**Task goal**
Repeat exactly the lines below that lie between the line with "amorphous SiO2-Al2O3-Sc2O3 (30.6" and the line with "Within ML-r²SCAN with HSE06's shift, amorphous Al56Mg38W6", counting both of those lines as part of the answer.

**Dataset records**

According to ML-r2SCAN with HSE06's shift, a-Si₁₈.₂Al₁₀.₉Zr₇.₃O₅₆.₇N₇ (remark: a learned potential made the glass; this method failed a lab check) has an estimated Tauc bandgap Eg of 4.83 eV.

At the ML-r2SCAN with HSE06's shift level, amorphous Si27B27Hf23Ca23 oxide (remark: a learned potential made the glass; this method failed a lab check) shows an estimated Tauc bandgap Eg of 6.23 eV.

According to ML-r2SCAN with HSE06's shift, amorphous Ge14Te30S28Se28 (remark: a learned potential made the glass; this method failed a lab check) has an estimated Tauc bandgap Eg of 1.10 eV.

At the ML-r2SCAN with HSE06's shift level, a-Ti₁₇.₂La₁₃.₅Al₅.₉O₆₃.₄ (remark: a learned potential made the glass; this method failed a lab check) shows an estimated Tauc bandgap Eg of 4.48 eV.

According to ML-r2SCAN with HSE06's shift, a-Sn₁₅.₂Ta₁₃.₄Si₂.₅O₆₈.₉ (remark: a learned potential made the glass; this method failed a lab check) has an estimated Tauc bandgap Eg of 4.01 eV.

According to ML-r2SCAN with HSE06's shift, a-GaSiAsSe (atomic ratio Ga:Si:As:Se = 8:37:21:34) (remark: a learned potential made the glass; this method failed a lab check) has an estimated Tauc bandgap Eg of 1.56 eV.

According to ML-r2SCAN with HSE06's shift, a-Si₂₆B₇.₅Li₂.₁O₆₄.₃ (remark: a learned potential made the glass; this method failed a lab check) has an estimated Tauc bandgap Eg of 7.95 eV.

According to ML-r2SCAN with HSE06's shift, amorphous Al53Hf35Y12 oxide (remark: a learned potential made the glass; this method failed a lab check) has an estimated Tauc bandgap Eg of 5.80 eV.

According to ML-r2SCAN with HSE06's shift, a-Ta₃₁.₁Ti₁.₆O₃₉.₇N₂₇.₆ (remark: a learned potential made the glass; this method failed a lab check) has an estimated Tauc bandgap Eg of 3.26 eV.

At the ML-r2SCAN with HSE06's shift level, a-Zr₂₄.₃Si₆.₈Bi₂.₇O₆₆.₂ (remark: a learned potential made the glass; this method failed a lab check) shows an estimated Tauc bandgap Eg of 4.84 eV.

According to ML-r2SCAN with HSE06's shift, a-Hf₂₄.₁Sr₁₂Al₁.₅O₆₂.₄ (remark: a learned potential made the glass; this method failed a lab check) has an estimated Tauc bandgap Eg of 5.52 eV.

At the ML-r2SCAN with HSE06's shift level, a-SiTeSe (atomic ratio Si:Te:Se = 14:62:24) (remark: a learned potential made the glass; this method failed a lab check) shows an estimated Tauc bandgap Eg of 0.77 eV.

According to ML-r2SCAN with HSE06's shift, a-Ti₂₈.₇Zr₄.₇O₆₆.₇ (remark: a learned potential made the glass; this method failed a lab check) has an estimated Tauc bandgap Eg of 4.04 eV.

According to ML-r2SCAN with HSE06's shift, a-CuSeS (atomic ratio Cu:Se:S = 21:60:19) (remark: a learned potential made the glass; this method failed a lab check) has an estimated Tauc bandgap Eg of 1.29 eV.

At the ML-r2SCAN with HSE06's shift level, amorphous Zr51Pb34Ta15 oxide (remark: a learned potential made the glass; this method failed a lab check) shows an estimated Tauc bandgap Eg of 3.75 eV.

According to ML-r2SCAN with HSE06's shift, a-Ta₁₆.₂Te₉.₂La₆.₃O₆₈.₃ (remark: a learned potential made the glass; this method failed a lab check) has an estimated Tauc bandgap Eg of 4.23 eV.

According to ML-r2SCAN with HSE06's shift, amorphous Zr40Al34Hf26 oxynitride with 15% N (remark: a learned potential made the glass; this method failed a lab check) has an estimated Tauc bandgap Eg of 4.09 eV.

At the ML-r2SCAN with HSE06's shift level, a-GaTeSe (atomic ratio Ga:Te:Se = 6:78:16) (remark: a learned potential made the glass; this method failed a lab check) shows an estimated Tauc bandgap Eg of 0.58 eV.

According to ML-r2SCAN with HSE06's shift, amorphous Hf92Mg8 oxide (remark: a learned potential made the glass; this method failed a lab check) has an estimated Tauc bandgap Eg of 5.50 eV.

According to ML-r2SCAN with HSE06's shift, a-Si₂₂.₉Nb₅.₆B₂.₇Bi₂O₆₆.₈ (remark: a learned potential made the glass; this method failed a lab check) has an estimated Tauc bandgap Eg of 4.82 eV.

According to ML-r2SCAN with HSE06's shift, a-SnGeSiTe (atomic ratio Sn:Ge:Si:Te = 9:11:28:52) (remark: a learned potential made the glass; this method failed a lab check) has an estimated Tauc bandgap Eg of 0.82 eV.

According to ML-r2SCAN with HSE06's shift, a-SnSiTeSe (atomic ratio Sn:Si:Te:Se = 26:45:20:9) (remark: a learned potential made the glass; this method failed a lab check) has an estimated Tauc bandgap Eg of 0.60 eV.

At the ML-r2SCAN with HSE06's shift level, a-Ba₂₈.₈Al₁₆.₉O₅₄.₂ (remark: a learned potential made the glass; this method failed a lab check) shows an estimated Tauc bandgap Eg of 4.46 eV.

According to ML-r2SCAN with HSE06's shift, a-SnGeTeSe (atomic ratio Sn:Ge:Te:Se = 12:23:41:24) (remark: a learned potential made the glass; this method failed a lab check) has an estimated Tauc bandgap Eg of 0.57 eV.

ML estimates for possibly hypothetical materials (not first-principles results):

Within ML-r²SCAN with HSE06's shift, amorphous La73Pt19Pb8 oxide (remark: a learned potential made the glass; this method failed a lab check) is found to have an estimated Tauc band gap of 3.56 eV.
Within ML-r²SCAN with HSE06's shift, amorphous Se65Sn35 (remark: a learned potential made the glass; this method failed a lab check) is found to have an estimated Tauc band gap of 0.94 eV.
Within ML-r²SCAN with HSE06's shift, amorphous Hf63Sr37 oxynitride with 6% N (remark: a learned potential made the glass; this method failed a lab check) is found to have an estimated Tauc band gap of 4.60 eV.
amorphous Ta49Y31Hf20 oxide was studied in ML-r²SCAN with HSE06's shift (remark: a learned potential made the glass; this method failed a lab check), where its estimated Tauc band gap equals 4.91 eV.
Within ML-r²SCAN with HSE06's shift, amorphous Ta0.73Al0.27OxNy (N/(N+O) = 0.23) (remark: a learned potential made the glass; this method failed a lab check) is found to have an estimated Tauc band gap of 3.74 eV.
amorphous Te43Ca35As12Se10 was studied in ML-r²SCAN with HSE06's shift (remark: a learned potential made the glass; this method failed a lab check), where its estimated Tauc band gap equals 1.59 eV.
amorphous Ge0.8P0.2OxNy (N/(N+O) = 0.23) was studied in ML-r²SCAN with HSE06's shift (remark: a learned potential made the glass; this method failed a lab check), where its estimated Tauc band gap equals 4.05 eV.
amorphous SiO2-Al2O3-Sc2O3 (30.6 mol% Al2O3 and 5.4 mol% Sc2O3, balance SiO2) was studied in ML-r²SCAN with HSE06's shift (remark: a learned potential made the glass; this method failed a lab check), where its estimated Tauc band gap equals 6.21 eV.
Within ML-r²SCAN with HSE06's shift, amorphous PbO-TeO2 (43 mol% TeO2, balance PbO) (remark: a learned potential made the glass; this method failed a lab check) is found to have an estimated Tauc band gap of 3.29 eV.
Within ML-r²SCAN with HSE06's shift, amorphous B2O3-SiO2-PbO (20 mol% SiO2 and 13.3 mol% PbO, balance B2O3) (remark: a learned potential made the glass; this method failed a lab check) is found to have an estimated Tauc band gap of 6.09 eV.
Within ML-r²SCAN with HSE06's shift, amorphous La77Al14Hf9 oxide (remark: a learned potential made the glass; this method failed a lab check) is found to have an estimated Tauc band gap of 5.15 eV.
Within ML-r²SCAN with HSE06's shift, amorphous Ge17Sb25Se46Te12 (remark: a learned potential made the glass; this method failed a lab check) is found to have an estimated Tauc band gap of 1.09 eV.
Within ML-r²SCAN with HSE06's shift, amorphous Al56Mg38W6 oxynitride with 50% N (remark: a learned potential made the glass; this method failed a lab check) is found to have an estimated Tauc band gap of 3.70 eV.
Within ML-r²SCAN with HSE06's shift, amorphous Si50B33Cu17 oxynitride with 23% N (remark: a learned potential made the glass; this method failed a lab check) is found to have an estimated Tauc band gap of 4.62 eV.
amorphous Nb2O5-ZrO2-HfO2-Al2O3 (27.2 mol% HfO2, 22.4 mol% Nb2O5 and 13.6 mol% Al2O3, balance ZrO2) was studied in ML-r²SCAN with HSE06's shift (remark: a learned potential made the glass; this method failed a lab check), where its estimated Tauc band gap equals 4.39 eV.
Within ML-r²SCAN with HSE06's shift, amorphous Ge40Te28Se22Bi10 (remark: a learned potential made the glass; this method failed a lab check) is found to have an estimated Tauc band gap of 0.57 eV.
amorphous Te67Ge26Sb7 was studied in ML-r²SCAN with HSE06's shift (remark: a learned potential made the glass; this method failed a lab check), where its estimated Tauc band gap equals 0.51 eV.
Within ML-r²SCAN with HSE06's shift, amorphous Sb22Ge10Se62P6 (remark: a learned potential made the glass; this method failed a lab check) is found to have an estimated Tauc band gap of 1.55 eV.
amorphous La62Si21Zr17 oxide was studied in ML-r²SCAN with HSE06's shift (remark: a learned potential made the glass; this method failed a lab check), where its estimated Tauc band gap equals 5.44 eV.
amorphous MgO-HfO2-TiO2 (43 mol% HfO2 and 7 mol% TiO2, balance MgO) was studied in ML-r²SCAN with HSE06's shift (remark: a learned potential made the glass; this method failed a lab check), where its estimated Tauc band gap equals 4.57 eV.
amorphous Ta58Si31Ir11 oxynitride with 47% N was studied in ML-r²SCAN with HSE06's shift (remark: a learned potential made the glass; this method failed a lab check), where its estimated Tauc band gap equals 3.30 eV.
Within ML-r²SCAN with HSE06's shift, amorphous Sc2O3/Nb2O5-doped HfO2 (10.1 mol% Sc2O3 and 8.9 mol% Nb2O5) (remark: a learned potential made the glass; this method failed a lab check) is found to have an estimated Tauc band gap of 4.48 eV.
amorphous Sb71Mg29 oxynitride with 49% N was studied in ML-r²SCAN with HSE06's shift (remark: a learned potential made the glass; this method failed a lab check), where its estimated Tauc band gap equals 2.63 eV.
amorphous Bi44Ge38As10Sb8 was studied in ML-r²SCAN with HSE06's shift (remark: a learned potential made the glass; this method failed a lab check), where its estimated Tauc band gap equals 0.44 eV.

**Answer section**
amorphous SiO2-Al2O3-Sc2O3 (30.6 mol% Al2O3 and 5.4 mol% Sc2O3, balance SiO2) was studied in ML-r²SCAN with HSE06's shift (remark: a learned potential made the glass; this method failed a lab check), where its estimated Tauc band gap equals 6.21 eV.
Within ML-r²SCAN with HSE06's shift, amorphous PbO-TeO2 (43 mol% TeO2, balance PbO) (remark: a learned potential made the glass; this method failed a lab check) is found to have an estimated Tauc band gap of 3.29 eV.
Within ML-r²SCAN with HSE06's shift, amorphous B2O3-SiO2-PbO (20 mol% SiO2 and 13.3 mol% PbO, balance B2O3) (remark: a learned potential made the glass; this method failed a lab check) is found to have an estimated Tauc band gap of 6.09 eV.
Within ML-r²SCAN with HSE06's shift, amorphous La77Al14Hf9 oxide (remark: a learned potential made the glass; this method failed a lab check) is found to have an estimated Tauc band gap of 5.15 eV.
Within ML-r²SCAN with HSE06's shift, amorphous Ge17Sb25Se46Te12 (remark: a learned potential made the glass; this method failed a lab check) is found to have an estimated Tauc band gap of 1.09 eV.
Within ML-r²SCAN with HSE06's shift, amorphous Al56Mg38W6 oxynitride with 50% N (remark: a learned potential made the glass; this method failed a lab check) is found to have an estimated Tauc band gap of 3.70 eV.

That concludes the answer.